**Action item**
Exactly the lines from the one containing "per eV per atom |" through the end of the data below are to be reproduced, and nothing besides them.

= Beginning of Section =

With r2SCAN+rVV10, we obtain for a fcc Ag(100)/rhombohedral Ca2PI(10-14) junction, fit 2 (remark: this method failed a lab check: work of separation) a work of separation of 0.945 J/m².
Calculations on Sr4Bi2O [I4mm] with r2SCAN+rVV10 yield an enthalpy of formation of -1.74 eV/atom.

Calculated properties

| Formula | Symmetry | Case | Functional | Remark | Result |
|---|---|---|---|---|---|
| orthorhombic B3TaW2 | Cmcm | - | r2SCAN | - | net magnetic moment μ 0.00 Bohr magnetons per atom |
| rhombohedral Ba6O18Ta5 | R-3m | - | r2SCAN | - | specific surface energy of the easiest face in its most favourable termination 0.57 J m⁻²; work function of the most stable termination of the lowest-energy surface 1.69 eV |
| rhombohedral P2Ra2S6 | R-3m | (0001)-oriented surface | r²SCAN+rVV10 | - | ionization potential 5.67 eV |
| orthorhombic Al5Ru4Ti | Cmmm | (100)-oriented surface | r2SCAN | - | workfunction 3.34 eV |
| SrCaBN2H | Pnma | - | r2SCAN | - | bulk modulus B0 65 GPa |
| triclinic AlF19H20Mg5O21Zn14 | P1 | (101)-oriented surface | r2SCAN | - | surface energy 0.73 J m⁻² |
| monoclinic Ag2BaSSe3Si | Cm | - | r2SCAN | - | ρ 5.29 g/cc; energy above the convex hull of competing phases 10 meV/atom; cohesive energy (E_coh) 3.83 eV per atom |
| tetragonal GaNi4Si7 | I-42m | - | r2SCAN | - | ρ 5.30 g/cc; energy above the convex hull of competing phases -13 meV/atom; cohesive energy (E_coh) 4.89 eV per atom; density of states at the Fermi level 0.20 per eV per atom |
| Ca4Rh7As6 | Im-3m | - | r2SCAN | - | volume 17.1 Å^3/atom |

= End of Section =

**Exercise output**
| tetragonal GaNi4Si7 | I-42m | - | r2SCAN | - | ρ 5.30 g/cc; energy above the convex hull of competing phases -13 meV/atom; cohesive energy (E_coh) 4.89 eV per atom; density of states at the Fermi level 0.20 per eV per atom |
| Ca4Rh7As6 | Im-3m | - | r2SCAN | - | volume 17.1 Å^3/atom |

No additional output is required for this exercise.